WORK TO BE COMPLETED - Work out how many lines of the listing below include the string "monoclinic", and give that number alone.

DATA -
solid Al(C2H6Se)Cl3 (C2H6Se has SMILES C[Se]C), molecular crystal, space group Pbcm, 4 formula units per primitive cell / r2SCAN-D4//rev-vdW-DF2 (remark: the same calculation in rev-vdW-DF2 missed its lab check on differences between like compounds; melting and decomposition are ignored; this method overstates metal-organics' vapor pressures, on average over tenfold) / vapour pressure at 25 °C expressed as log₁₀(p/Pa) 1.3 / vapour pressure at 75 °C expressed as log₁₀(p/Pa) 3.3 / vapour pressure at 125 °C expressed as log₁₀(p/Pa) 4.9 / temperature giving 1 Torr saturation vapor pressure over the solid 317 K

==

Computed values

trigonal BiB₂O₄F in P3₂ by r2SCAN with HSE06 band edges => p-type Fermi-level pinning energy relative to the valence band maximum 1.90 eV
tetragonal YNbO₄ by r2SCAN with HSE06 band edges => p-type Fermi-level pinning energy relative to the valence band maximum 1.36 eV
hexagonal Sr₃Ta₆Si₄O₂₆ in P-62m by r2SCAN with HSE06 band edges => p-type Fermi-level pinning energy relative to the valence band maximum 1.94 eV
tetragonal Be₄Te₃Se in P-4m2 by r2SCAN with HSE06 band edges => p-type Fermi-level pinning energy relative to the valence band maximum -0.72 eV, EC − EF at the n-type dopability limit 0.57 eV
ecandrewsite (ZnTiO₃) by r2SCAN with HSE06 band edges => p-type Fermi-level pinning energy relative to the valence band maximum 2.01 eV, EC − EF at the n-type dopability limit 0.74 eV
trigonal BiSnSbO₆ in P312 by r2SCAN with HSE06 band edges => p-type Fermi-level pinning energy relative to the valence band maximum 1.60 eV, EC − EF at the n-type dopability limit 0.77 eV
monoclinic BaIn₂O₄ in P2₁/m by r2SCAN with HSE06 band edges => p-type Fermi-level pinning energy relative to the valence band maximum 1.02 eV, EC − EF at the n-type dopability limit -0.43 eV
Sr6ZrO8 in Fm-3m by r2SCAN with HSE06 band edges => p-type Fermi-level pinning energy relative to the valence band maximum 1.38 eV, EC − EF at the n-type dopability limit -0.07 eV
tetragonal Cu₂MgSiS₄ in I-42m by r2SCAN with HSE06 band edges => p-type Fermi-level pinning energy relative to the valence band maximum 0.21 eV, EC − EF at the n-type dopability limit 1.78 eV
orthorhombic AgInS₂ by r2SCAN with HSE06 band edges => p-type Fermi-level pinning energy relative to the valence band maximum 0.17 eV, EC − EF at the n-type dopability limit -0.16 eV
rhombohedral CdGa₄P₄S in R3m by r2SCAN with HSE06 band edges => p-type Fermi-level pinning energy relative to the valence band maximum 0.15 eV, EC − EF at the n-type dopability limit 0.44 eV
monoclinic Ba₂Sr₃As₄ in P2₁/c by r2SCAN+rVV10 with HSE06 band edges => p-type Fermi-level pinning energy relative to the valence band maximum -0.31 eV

YOUR SOLUTION - 2